**Exercise objective**
Please repeat exactly the lines below from the one containing "- strontium zinc" down to the one containing "- RhNi₂Al₃ (P4/mmm), lithium-for-nickel", both included, and nothing else.

**Supplied data**
- FeAl3Si2 (Pbcn), Zn substituting for Si, 1 in 8: r2SCAN cell length a 6.071 angstrom, lattice constant b 6.069 angstrom, c lattice constant 9.340 angstrom, average distance from the dopant site to its 9 nearest neighbors 2.629 angstrom, relative change in volume per atom 0.819 %
- Mg₃Hf₂ (R-3m): r2SCAN density of states within about 0.2 eV of the Fermi energy 0.466 states/eV per atom
- In₄GaAs₅(11-20) slab (R3m), 6.4 Å thick: PBEsol surface energy 0.58 J/m²
- SnGe₁₀Si (P3m1), neutral germanium antisite on the tin site, 48-atom simulation cell: r2SCAN average nearest-neighbor outward relaxation at the defect site -0.123 angstrom, greatest distance moved by any host atom 0.151 angstrom
- Ni2SnSb (P-6m2), (11-20) surface, 3.9 Å film: HSE12s (remark: doubtful) density of states within about 0.2 eV of the Fermi energy 0.319 states/eV per atom
- TaNb3W4 (Pmmm): optB86b-vdW density of states within about 0.4 eV of the Fermi energy 0.729 states/eV per atom
- LaZrNi₈B₂ (P6/mmm), neutral lanthanum antisite on the nickel site (6-fold site), 36-atom supercell, referenced to the pure elements: PBEsol E_f 1.41 eV
- AlBiO₄(100) slab (Cmmm), 6.5 Å thick: PBEsol surface energy 1.28 J/m²
- Ni₂AgSn (Ama2): HSE06 computed band gap 0.00 eV
- ScAl₂ (Cmmm), neutral native aluminum interstitial, 72-atom simulation cell: r2SCAN density of states within about 0.4 eV of the Fermi energy 0.377 states/eV per atom
- B-vanadium(V) oxide, chlorine-for-oxygen substitution (site 1 of 3), Cl doping level: 10%: WC net spin magnetization integrated over the cell 1 Bohr magnetons, maximum local spin moment 0.498 Bohr magnetons
- Al₄GaP₃As₂(010) slab (Cm), 3.9 Å thick: r2SCAN computed direct band gap 2.489 eV
- LaRhNiAl₂(100) slab (P4/nmm), 8.5 Å thick: PBEsol surface energy 1.56 J/m²
- In₅N₂As₃ (Imm2): HSE06 density of states within about 0.4 eV of the Fermi energy 0.025 states/eV per atom
- strontium zinc oxide (SrZnO₂) (R-3m): r2SCAN electron effective mass m* 0.54 m0
- Ti₃PtSi₄ (Pm), neutral missing platinum atom, 32-atom simulation cell: vdW-DF density of states within about 0.4 eV of the Fermi energy 0.601 states/eV per atom
- MoIr₂(101) slab (I4₁/amd), 7.6 Å thick: r²SCAN+SOC (remark: doubtful: it includes the strain energy of another functional's geometry) surface energy 3.41 J/m²
- FrK₂As (Fm-3m): PBEsol lowest Γ-point phonon frequency excluding acoustic modes (imaginary reported as negative) 46.62 cm-1
- chalcopyrite copper gallium selenide, tellurium-for-gallium substitution, 1 of 8 replaced: HSE06 (remark: doubtful: it includes the strain energy of another functional's geometry) substitution energy E_sub 3.75 eV
- LiVSi₂O₆ (C2/c): PBEsol density of states within about 0.4 eV of the Fermi energy 0.287 states/eV per atom, degree of spin polarisation around EF 99.99 %, maximum local spin moment 1.551 Bohr magnetons
- Rh4NiSi2 (R-3m), (10-11) surface, 10.3 Å film: r2SCAN work function 4.39 eV
- WSi5C5N (P1), far pair: PBEsol density of states within about 0.4 eV of the Fermi energy 0.444 states/eV per atom
- HfTiNiSi₂ (I-4m2): PET-OMat-S+D3(BJ) (machine-learned potential) formation energy -0.63 eV/atom
- LaTl2BiSe4 (P2/m), neutral Bi vacancy, 32-atom cell, from the pure elements: r2SCAN E_f 3.09 eV
- RhNi₂Al₃ (P4/mmm), lithium-for-nickel substitution, 1 of 8 replaced: HSE06 substitution energy E_sub 1.00 eV
- Ba₂PtInO₆ (Fm-3m), carbon-for-oxygen substitution, 1 of 24 replaced: PBEsol density of states within about 0.4 eV of the Fermi energy 0.467 states/eV per atom
- Cd3HgZnS5 (R3m), (11-20) surface, 8.1 Å film: PBEsol+D3 (remark: doubtful: it includes the strain energy of another functional's geometry) surface energy 0.61 J/m²
- Nb₄TaAlMo₂ (P4/mmm): LDA computed band gap 0.00 eV
- Ca₅In₂ (C2/c), neutral missing indium atom, 28-atom simulation cell: HISS density of states within about 0.4 eV of the Fermi energy 0.410 states/eV per atom
- Pd₇InGe₂(100) slab (I4/mmm), 6.0 Å thick: HSE06 (remark: doubtful: it includes the strain energy of another functional's geometry) surface energy 1.23 J/m²
- HfSe₅ (Cmcm): r²SCAN+D3(BJ) cell length a 3.675 angstrom, lattice constant b 13.71 angstrom, c lattice constant 12.31 angstrom, mass density 6.141 g cm⁻³, mean NN distance 2.536 angstrom, average layer spacing d_avg 6.853 angstrom
- Ag₅SnSe₆(010) slab (C2/m), 17.3 Å thick: r2SCAN mean NN distance 2.679 angstrom, extent of the slab's atomic coordinates along the surface normal 15.36 angstrom, separation of the closest pair of atoms 2.643 angstrom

**Exercise result**
- strontium zinc oxide (SrZnO₂) (R-3m): r2SCAN electron effective mass m* 0.54 m0
- Ti₃PtSi₄ (Pm), neutral missing platinum atom, 32-atom simulation cell: vdW-DF density of states within about 0.4 eV of the Fermi energy 0.601 states/eV per atom
- MoIr₂(101) slab (I4₁/amd), 7.6 Å thick: r²SCAN+SOC (remark: doubtful: it includes the strain energy of another functional's geometry) surface energy 3.41 J/m²
- FrK₂As (Fm-3m): PBEsol lowest Γ-point phonon frequency excluding acoustic modes (imaginary reported as negative) 46.62 cm-1
- chalcopyrite copper gallium selenide, tellurium-for-gallium substitution, 1 of 8 replaced: HSE06 (remark: doubtful: it includes the strain energy of another functional's geometry) substitution energy E_sub 3.75 eV
- LiVSi₂O₆ (C2/c): PBEsol density of states within about 0.4 eV of the Fermi energy 0.287 states/eV per atom, degree of spin polarisation around EF 99.99 %, maximum local spin moment 1.551 Bohr magnetons
- Rh4NiSi2 (R-3m), (10-11) surface, 10.3 Å film: r2SCAN work function 4.39 eV
- WSi5C5N (P1), far pair: PBEsol density of states within about 0.4 eV of the Fermi energy 0.444 states/eV per atom
- HfTiNiSi₂ (I-4m2): PET-OMat-S+D3(BJ) (machine-learned potential) formation energy -0.63 eV/atom
- LaTl2BiSe4 (P2/m), neutral Bi vacancy, 32-atom cell, from the pure elements: r2SCAN E_f 3.09 eV
- RhNi₂Al₃ (P4/mmm), lithium-for-nickel substitution, 1 of 8 replaced: HSE06 substitution energy E_sub 1.00 eV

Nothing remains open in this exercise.